### What you are asked to do
Both the line below containing "Q: What does PBE+U" and the line containing "- Fe3SSe2 (P-6m2, no.", along with every line between them, should be repeated exactly; no other line belongs in the answer.

### Data section
-----

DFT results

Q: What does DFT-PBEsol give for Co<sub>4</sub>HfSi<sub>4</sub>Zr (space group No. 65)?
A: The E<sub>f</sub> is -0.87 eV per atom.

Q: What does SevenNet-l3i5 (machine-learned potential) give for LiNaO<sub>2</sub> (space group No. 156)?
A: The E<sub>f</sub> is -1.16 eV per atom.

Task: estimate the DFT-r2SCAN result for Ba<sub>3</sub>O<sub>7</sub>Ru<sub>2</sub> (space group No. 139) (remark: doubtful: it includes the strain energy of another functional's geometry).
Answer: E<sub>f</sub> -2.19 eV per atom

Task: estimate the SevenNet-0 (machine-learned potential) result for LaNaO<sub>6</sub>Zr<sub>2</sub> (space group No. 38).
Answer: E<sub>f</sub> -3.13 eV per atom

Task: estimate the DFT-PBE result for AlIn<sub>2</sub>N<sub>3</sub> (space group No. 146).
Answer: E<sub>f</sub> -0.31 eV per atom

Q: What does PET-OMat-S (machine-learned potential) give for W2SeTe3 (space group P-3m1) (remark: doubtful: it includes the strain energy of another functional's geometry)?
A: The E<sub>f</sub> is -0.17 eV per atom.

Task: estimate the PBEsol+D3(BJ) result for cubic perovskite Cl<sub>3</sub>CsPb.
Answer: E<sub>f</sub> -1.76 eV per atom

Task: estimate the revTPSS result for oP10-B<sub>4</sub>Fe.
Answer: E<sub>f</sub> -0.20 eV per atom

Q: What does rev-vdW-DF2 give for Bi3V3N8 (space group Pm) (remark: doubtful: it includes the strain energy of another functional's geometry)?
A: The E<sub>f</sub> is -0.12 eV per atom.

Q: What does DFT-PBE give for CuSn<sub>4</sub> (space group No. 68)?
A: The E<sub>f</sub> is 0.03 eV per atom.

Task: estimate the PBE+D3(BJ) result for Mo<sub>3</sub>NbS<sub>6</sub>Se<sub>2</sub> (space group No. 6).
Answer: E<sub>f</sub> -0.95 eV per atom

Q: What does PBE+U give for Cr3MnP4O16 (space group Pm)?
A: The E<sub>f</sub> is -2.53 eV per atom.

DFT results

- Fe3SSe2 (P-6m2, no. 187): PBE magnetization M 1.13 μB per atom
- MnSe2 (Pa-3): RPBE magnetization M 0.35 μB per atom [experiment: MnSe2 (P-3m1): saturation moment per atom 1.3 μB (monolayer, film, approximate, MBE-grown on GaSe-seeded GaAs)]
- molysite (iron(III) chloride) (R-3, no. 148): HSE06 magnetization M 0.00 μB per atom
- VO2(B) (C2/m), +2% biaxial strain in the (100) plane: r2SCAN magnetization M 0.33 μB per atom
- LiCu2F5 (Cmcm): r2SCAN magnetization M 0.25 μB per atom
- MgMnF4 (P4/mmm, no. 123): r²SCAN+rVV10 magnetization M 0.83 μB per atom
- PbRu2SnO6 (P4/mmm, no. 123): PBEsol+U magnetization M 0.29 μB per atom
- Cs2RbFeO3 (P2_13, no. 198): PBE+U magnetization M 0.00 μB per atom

-----

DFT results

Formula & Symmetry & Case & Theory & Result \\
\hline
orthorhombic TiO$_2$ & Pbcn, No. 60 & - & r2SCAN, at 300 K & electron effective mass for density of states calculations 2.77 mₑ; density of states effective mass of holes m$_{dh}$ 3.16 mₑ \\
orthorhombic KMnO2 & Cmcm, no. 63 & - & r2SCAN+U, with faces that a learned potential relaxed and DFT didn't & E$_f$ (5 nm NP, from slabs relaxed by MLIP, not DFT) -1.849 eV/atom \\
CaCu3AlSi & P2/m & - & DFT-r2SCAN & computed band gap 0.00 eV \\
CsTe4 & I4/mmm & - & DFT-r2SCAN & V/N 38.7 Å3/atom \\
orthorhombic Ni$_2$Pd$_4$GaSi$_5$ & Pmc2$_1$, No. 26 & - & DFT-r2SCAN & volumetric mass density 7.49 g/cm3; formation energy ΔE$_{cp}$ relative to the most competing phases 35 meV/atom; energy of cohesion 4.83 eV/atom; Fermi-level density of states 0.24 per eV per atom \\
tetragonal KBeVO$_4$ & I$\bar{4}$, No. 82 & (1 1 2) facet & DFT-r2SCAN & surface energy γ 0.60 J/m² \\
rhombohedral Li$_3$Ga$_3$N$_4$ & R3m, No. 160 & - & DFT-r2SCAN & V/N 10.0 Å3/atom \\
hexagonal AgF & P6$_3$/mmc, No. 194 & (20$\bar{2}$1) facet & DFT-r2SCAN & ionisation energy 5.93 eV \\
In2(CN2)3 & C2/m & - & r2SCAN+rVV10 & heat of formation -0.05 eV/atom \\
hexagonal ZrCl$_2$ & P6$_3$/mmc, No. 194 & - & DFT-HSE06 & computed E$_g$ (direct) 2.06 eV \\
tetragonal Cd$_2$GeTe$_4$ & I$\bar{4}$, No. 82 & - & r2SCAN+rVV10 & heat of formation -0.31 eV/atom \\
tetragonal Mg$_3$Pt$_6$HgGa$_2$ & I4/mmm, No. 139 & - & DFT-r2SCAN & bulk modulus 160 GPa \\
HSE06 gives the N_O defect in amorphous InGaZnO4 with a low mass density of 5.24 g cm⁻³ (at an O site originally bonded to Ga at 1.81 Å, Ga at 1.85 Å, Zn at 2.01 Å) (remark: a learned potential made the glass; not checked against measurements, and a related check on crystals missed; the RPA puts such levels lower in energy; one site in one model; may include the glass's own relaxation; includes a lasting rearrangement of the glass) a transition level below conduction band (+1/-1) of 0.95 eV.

-----

### Task answer
Q: What does PBE+U give for Cr3MnP4O16 (space group Pm)?
A: The E<sub>f</sub> is -2.53 eV per atom.

DFT results

- Fe3SSe2 (P-6m2, no. 187): PBE magnetization M 1.13 μB per atom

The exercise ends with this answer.